→ What the task requires: Give back, character for character, the line that includes "crystal, symmetry, theory, remark, result" and all lines beneath it in the data.

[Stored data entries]
= Beginning of Section =
First-principles data

crystal, symmetry, theory, remark, result
MgRuP, Pnma, r2SCAN, "metallic, and in good metals electrons carry most of the heat", bulk over shear modulus 2.07; longitudinal sound speed 6.62 km/s; transverse sound speed 3.59 km/s; mean sound speed 4.00 km/s; Debye temperature 488 K; minimum lattice thermal conductivity 1.3 W/(m K)
SnLa4PTe2, P2/m, r2SCAN+rVV10, -, mean interband ε2 from 800 to 2500 nm 5.1
K2Tl2MnO6, C2/m, r2SCAN, -, electron mass (along a) 0.35 m_e; electron mass (along b) 0.44 m_e; electron mass (normal to the ab plane) 1.4 m_e
PbLi2KF8, P-1, HSE06, -, sizes of the largest moments within atomic spheres (F) 0.48 μB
= End of Section =
→ Result below:
crystal, symmetry, theory, remark, result
MgRuP, Pnma, r2SCAN, "metallic, and in good metals electrons carry most of the heat", bulk over shear modulus 2.07; longitudinal sound speed 6.62 km/s; transverse sound speed 3.59 km/s; mean sound speed 4.00 km/s; Debye temperature 488 K; minimum lattice thermal conductivity 1.3 W/(m K)
SnLa4PTe2, P2/m, r2SCAN+rVV10, -, mean interband ε2 from 800 to 2500 nm 5.1
K2Tl2MnO6, C2/m, r2SCAN, -, electron mass (along a) 0.35 m_e; electron mass (along b) 0.44 m_e; electron mass (normal to the ab plane) 1.4 m_e
PbLi2KF8, P-1, HSE06, -, sizes of the largest moments within atomic spheres (F) 0.48 μB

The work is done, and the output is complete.